Exercise description
What is needed is an exact copy of all the records.

-- Opening Marker --

First-principles data

## La2PdGa7 in P-4m2
r2SCAN results
permittivity at 633 nm (ε1): -7.8
permittivity at 633 nm (ε2): 32

## CsHgPaBr6 in P-31c
r²SCAN+rVV10 results
band centre from the valence band top (filled shells, Pa 5f): -2.11 eV
electrons per atom (filled shells, Br 4p): 5.2
band centre from the valence band top (filled shells, Br 4p): -2.51 eV

## ZrGeTeSe3 in Cmc2_1
r²SCAN+rVV10 results
mean Bader charge (Zr): 1.84 e
mean Bader charge (Ge): 0.58 e
mean Bader charge (Te): -0.16 e
mean Bader charge (Se): -0.75 e

## TiV2W5 in I4/mmm
r2SCAN results
interband ε2 (3 eV): 19
interband ε2 (5 eV): 23

## CaRu2GaP in I4mm
r2SCAN results
states at the Fermi level: 0.34 per eV per atom

## LiAc4AuO8 in Cmmm
r2SCAN results
theoretical band gap: 1.9 eV

## Sc6Ge2BiTe3 in C2/m
r2SCAN results
field gradient Vzz (Ge): -1.04 ×10²¹ V/m²
field gradient's asymmetry (Ge): 0.67
quadrupole coupling size (Ge): 4.92 MHz
highest NQR line (Ge): 0.790 MHz
field gradient Vzz (Bi): 4.12 ×10²¹ V/m²
field gradient's asymmetry (Bi): 0.05

## KAlTe2 in C2/c
r²SCAN+rVV10 results
energy above hull: 10 meV/atom
cohesive energy: 3.36 eV/atom
density: 3.80 g/cm³
formation energy with spin-orbit coupling: -0.935 eV/atom

## Ca3Ga2Sn2 in Immm
r2SCAN results
field gradient Vzz (Ga): -3.85 ×10²¹ V/m²
field gradient's asymmetry (Ga): 0.17
quadrupole coupling size (Ga): 15.9 MHz
highest NQR line (Ga): 8.00 MHz
field gradient Vzz (Sn): -7.70 ×10²¹ V/m²
field gradient's asymmetry (Sn): 0.58

## half-Heusler TiIrSn
r2SCAN results
interband ε2 (3 eV): 9.4
interband ε2 (5 eV): 10

## Cs2Ho2HfTe6 in C2/m
r²SCAN+rVV10 results
mean electron mass: 0.57 electron masses

## La6P2Te3Se in C2/m
r²SCAN+rVV10 results
absorption of a small sphere in water (400 to 700 nm): 8.9 μm²/μm³
absorption of a small sphere in water (700 to 1350 nm): 22 μm²/μm³

## Ca3Pd7Al2 in R-3m
r2SCAN results
nearest neighbours (Pd–Al): 2.49 Å
nearest neighbours (Pd–Pd): 2.74 Å
nearest neighbours (Ca–Pd): 3.19 Å
nearest neighbours (Ca–Al): 3.21 Å

## MgIrSn in P4/nmm
r2SCAN results
mean interband ε2 from 800 to 2500 nm: 10

## Cs2SiTeSeS in C2/m
r²SCAN+rVV10 results
energy above hull: 1 meV/atom
cohesive energy: 3.57 eV/atom
density: 3.92 g/cm³
formation energy with spin-orbit coupling: -1.129 eV/atom

## Ca8Bi5P in I-4
r²SCAN+rVV10 results
states at the Fermi level per eV per atom of its element (Ca 3d): 0.27
states at the Fermi level per eV per atom of its element (Bi 6s): 0.006
states at the Fermi level per eV per atom of its element (Bi 6p): 1.14
states at the Fermi level per eV per atom of its element (P 3p): 0.24

## HfPd6Sb in P4/mmm
r2SCAN results
volume: 16 Å³ per atom

## La2MgAg in P4/mmm
r2SCAN results
shear modulus: 16.9 GPa
Young's modulus: 44.6 GPa
Poisson ratio: 0.32
density: 5.76 g/cm³
hydrostatic bulk modulus: 42.0 GPa
universal anisotropy index: 2.9

## Na2ThUN4 in P2/m
r2SCAN results
electron mass (along b): 3.7 m_e
electron mass (at 18° from c): 5.8 m_e
electron mass (at 18° from the normal to the bc plane): 16 m_e

## Y2NiAu3 in Pmm2
r2SCAN results
states at the Fermi level per eV per atom of its element (Y 4d): 0.85
states at the Fermi level per eV per atom of its element (Ni 3d): 0.68
states at the Fermi level per eV per atom of its element (Au 5d): 0.074

## Au6In2Sb in P-3m1
r2SCAN results
states at the Fermi level: 0.36 per eV per atom

## Mg8Ag in I4/mmm
r2SCAN results
theoretical band gap: 0.0 eV

## C14H18Cl3NO2S in P2_1
r²SCAN+rVV10 results
volume: 10 Å³ per atom

## Mn(BF4)2 in Pnma
r²SCAN+U results
net moment: 0.0 μB per atom

## Sc2Cr4Zn3C3 in C2/c
r2SCAN results
plasma frequency: 0.77 eV
rms Fermi velocity: 1.03 ×10⁵ m/s
resistivity times mean free path: 93.8 ×10⁻¹⁶ Ω m²
lowest plasma frequency: 0.74 eV
highest plasma frequency: 0.84 eV
resistivity times mean free path along best axis: 83.1 ×10⁻¹⁶ Ω m²

## C22H12MnO8 in P-1
r²SCAN+rVV10 results
electron density of states mass: 4.1 m_e
effective density of conduction states at 300 K: 2.1e+20 per cm³
distance to the next conduction band of its spin: 0.01 eV
hole density of states mass: 16 m_e
effective density of valence states at 300 K: 1.6e+21 per cm³
distance to the next valence band of its spin: 0.32 eV

## V3W4Mo in P4/mmm
r2SCAN results
energy of formation: -0.1 eV per atom

## Ti4GaC2As in P-6m2
r2SCAN results
shear modulus: 92.5 GPa
Young's modulus: 232 GPa
Poisson ratio: 0.26
density: 5.55 g/cm³
hydrostatic bulk modulus: 159 GPa
universal anisotropy index: 0.35

## ScCu2 in I4/mmm
r2SCAN results
mean Bader charge (Sc): 1.52 e
mean Bader charge (Cu): -0.76 e

## ScZr4In5 in P4/mmm
r2SCAN results
electrons per atom (filled shells, Sc 3d): 1.8
band centre from the Fermi level (filled shells, Sc 3d): -1.37 eV
electrons per atom (filled shells, Zr 4d): 3.1
band centre from the Fermi level (filled shells, Zr 4d): -1.57 eV
electrons per atom (filled shells, In 5s): 1.1
band centre from the Fermi level (filled shells, In 5s): -6.10 eV

## diiron nitride in P-1
r2SCAN results
plasma frequency: 2.13 eV
rms Fermi velocity: 1.94 ×10⁵ m/s
resistivity times mean free path: 22.3 ×10⁻¹⁶ Ω m²
lowest plasma frequency: 2.00 eV
highest plasma frequency: 2.20 eV
resistivity times mean free path along best axis: 20.9 ×10⁻¹⁶ Ω m²

## zircon-type dysprosium vanadate
r2SCAN results
hole mass (in the ab plane): 3.5 m_e
hole mass (along c): 6.8 m_e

-- Closing Marker --

Response to this exercise
First-principles data

## La2PdGa7 in P-4m2
r2SCAN results
permittivity at 633 nm (ε1): -7.8
permittivity at 633 nm (ε2): 32

## CsHgPaBr6 in P-31c
r²SCAN+rVV10 results
band centre from the valence band top (filled shells, Pa 5f): -2.11 eV
electrons per atom (filled shells, Br 4p): 5.2
band centre from the valence band top (filled shells, Br 4p): -2.51 eV

## ZrGeTeSe3 in Cmc2_1
r²SCAN+rVV10 results
mean Bader charge (Zr): 1.84 e
mean Bader charge (Ge): 0.58 e
mean Bader charge (Te): -0.16 e
mean Bader charge (Se): -0.75 e

## TiV2W5 in I4/mmm
r2SCAN results
interband ε2 (3 eV): 19
interband ε2 (5 eV): 23

## CaRu2GaP in I4mm
r2SCAN results
states at the Fermi level: 0.34 per eV per atom

## LiAc4AuO8 in Cmmm
r2SCAN results
theoretical band gap: 1.9 eV

## Sc6Ge2BiTe3 in C2/m
r2SCAN results
field gradient Vzz (Ge): -1.04 ×10²¹ V/m²
field gradient's asymmetry (Ge): 0.67
quadrupole coupling size (Ge): 4.92 MHz
highest NQR line (Ge): 0.790 MHz
field gradient Vzz (Bi): 4.12 ×10²¹ V/m²
field gradient's asymmetry (Bi): 0.05

## KAlTe2 in C2/c
r²SCAN+rVV10 results
energy above hull: 10 meV/atom
cohesive energy: 3.36 eV/atom
density: 3.80 g/cm³
formation energy with spin-orbit coupling: -0.935 eV/atom

## Ca3Ga2Sn2 in Immm
r2SCAN results
field gradient Vzz (Ga): -3.85 ×10²¹ V/m²
field gradient's asymmetry (Ga): 0.17
quadrupole coupling size (Ga): 15.9 MHz
highest NQR line (Ga): 8.00 MHz
field gradient Vzz (Sn): -7.70 ×10²¹ V/m²
field gradient's asymmetry (Sn): 0.58

## half-Heusler TiIrSn
r2SCAN results
interband ε2 (3 eV): 9.4
interband ε2 (5 eV): 10

## Cs2Ho2HfTe6 in C2/m
r²SCAN+rVV10 results
mean electron mass: 0.57 electron masses

## La6P2Te3Se in C2/m
r²SCAN+rVV10 results
absorption of a small sphere in water (400 to 700 nm): 8.9 μm²/μm³
absorption of a small sphere in water (700 to 1350 nm): 22 μm²/μm³

## Ca3Pd7Al2 in R-3m
r2SCAN results
nearest neighbours (Pd–Al): 2.49 Å
nearest neighbours (Pd–Pd): 2.74 Å
nearest neighbours (Ca–Pd): 3.19 Å
nearest neighbours (Ca–Al): 3.21 Å

## MgIrSn in P4/nmm
r2SCAN results
mean interband ε2 from 800 to 2500 nm: 10

## Cs2SiTeSeS in C2/m
r²SCAN+rVV10 results
energy above hull: 1 meV/atom
cohesive energy: 3.57 eV/atom
density: 3.92 g/cm³
formation energy with spin-orbit coupling: -1.129 eV/atom

## Ca8Bi5P in I-4
r²SCAN+rVV10 results
states at the Fermi level per eV per atom of its element (Ca 3d): 0.27
states at the Fermi level per eV per atom of its element (Bi 6s): 0.006
states at the Fermi level per eV per atom of its element (Bi 6p): 1.14
states at the Fermi level per eV per atom of its element (P 3p): 0.24

## HfPd6Sb in P4/mmm
r2SCAN results
volume: 16 Å³ per atom

## La2MgAg in P4/mmm
r2SCAN results
shear modulus: 16.9 GPa
Young's modulus: 44.6 GPa
Poisson ratio: 0.32
density: 5.76 g/cm³
hydrostatic bulk modulus: 42.0 GPa
universal anisotropy index: 2.9

## Na2ThUN4 in P2/m
r2SCAN results
electron mass (along b): 3.7 m_e
electron mass (at 18° from c): 5.8 m_e
electron mass (at 18° from the normal to the bc plane): 16 m_e

## Y2NiAu3 in Pmm2
r2SCAN results
states at the Fermi level per eV per atom of its element (Y 4d): 0.85
states at the Fermi level per eV per atom of its element (Ni 3d): 0.68
states at the Fermi level per eV per atom of its element (Au 5d): 0.074

## Au6In2Sb in P-3m1
r2SCAN results
states at the Fermi level: 0.36 per eV per atom

## Mg8Ag in I4/mmm
r2SCAN results
theoretical band gap: 0.0 eV

## C14H18Cl3NO2S in P2_1
r²SCAN+rVV10 results
volume: 10 Å³ per atom

## Mn(BF4)2 in Pnma
r²SCAN+U results
net moment: 0.0 μB per atom

## Sc2Cr4Zn3C3 in C2/c
r2SCAN results
plasma frequency: 0.77 eV
rms Fermi velocity: 1.03 ×10⁵ m/s
resistivity times mean free path: 93.8 ×10⁻¹⁶ Ω m²
lowest plasma frequency: 0.74 eV
highest plasma frequency: 0.84 eV
resistivity times mean free path along best axis: 83.1 ×10⁻¹⁶ Ω m²

## C22H12MnO8 in P-1
r²SCAN+rVV10 results
electron density of states mass: 4.1 m_e
effective density of conduction states at 300 K: 2.1e+20 per cm³
distance to the next conduction band of its spin: 0.01 eV
hole density of states mass: 16 m_e
effective density of valence states at 300 K: 1.6e+21 per cm³
distance to the next valence band of its spin: 0.32 eV

## V3W4Mo in P4/mmm
r2SCAN results
energy of formation: -0.1 eV per atom

## Ti4GaC2As in P-6m2
r2SCAN results
shear modulus: 92.5 GPa
Young's modulus: 232 GPa
Poisson ratio: 0.26
density: 5.55 g/cm³
hydrostatic bulk modulus: 159 GPa
universal anisotropy index: 0.35

## ScCu2 in I4/mmm
r2SCAN results
mean Bader charge (Sc): 1.52 e
mean Bader charge (Cu): -0.76 e

## ScZr4In5 in P4/mmm
r2SCAN results
electrons per atom (filled shells, Sc 3d): 1.8
band centre from the Fermi level (filled shells, Sc 3d): -1.37 eV
electrons per atom (filled shells, Zr 4d): 3.1
band centre from the Fermi level (filled shells, Zr 4d): -1.57 eV
electrons per atom (filled shells, In 5s): 1.1
band centre from the Fermi level (filled shells, In 5s): -6.10 eV

## diiron nitride in P-1
r2SCAN results
plasma frequency: 2.13 eV
rms Fermi velocity: 1.94 ×10⁵ m/s
resistivity times mean free path: 22.3 ×10⁻¹⁶ Ω m²
lowest plasma frequency: 2.00 eV
highest plasma frequency: 2.20 eV
resistivity times mean free path along best axis: 20.9 ×10⁻¹⁶ Ω m²

## zircon-type dysprosium vanadate
r2SCAN results
hole mass (in the ab plane): 3.5 m_e
hole mass (along c): 6.8 m_e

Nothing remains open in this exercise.